#### [Your goal]
For each line below that contains the word "relative", make a copy.

(Stored data)
((
## As4HfPY3Zr2 (C2/m, #12)
ML-r²SCAN results
plasma energy ħω_p: 3.61 eV

## I41/a CaWO4(001) on R-3m Bi2GeTe4(0001)
ML-r2SCAN+rVV10 with HSE06 band edges results
ΔEv (CaWO4 relative to Bi2GeTe4): -3.40 eV

## As12Ge8P4Pd7W (P1, #1)
ML-r²SCAN results
predicted electronic band gap: 0.00 eV

## rhombohedral SrSn2As2 (0001) deposited on tetragonal ZnF2 (100)
ML-r2SCAN+rVV10 with HSE06 band edges results
remark: this method failed a lab check
Schottky barrier Φn: 0.39 eV

## Ti6NiGe2 (P4/mmm)
ML-r²SCAN results
plasma energy ħω_p: 2.70 eV

## a-W13.4Ge12.2Pb4.9O69.5
ML-r²SCAN results
remark: a learned potential made the glass
low-frequency dielectric constant: 9.9

## a-Ge0.9Sc0.1O1.42N0.35/monolayer WS2 interface
ML-r2SCAN with hybrid band edges results
remark: a learned potential made the glass; this method failed a lab check
ΔEc (Ge0.9Sc0.1O1.42N0.35 relative to WS2): 0.29 eV

## orthorhombic perovskite BaTiO3 (100) on a hexagonal Mg (10-10) substrate
ML-r2SCAN+rVV10 results
remark: this method failed a lab check
work of interfacial separation: 1.67 J/m2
))
#### [Answer to the exercise]
ΔEv (CaWO4 relative to Bi2GeTe4): -3.40 eV
ΔEc (Ge0.9Sc0.1O1.42N0.35 relative to WS2): 0.29 eV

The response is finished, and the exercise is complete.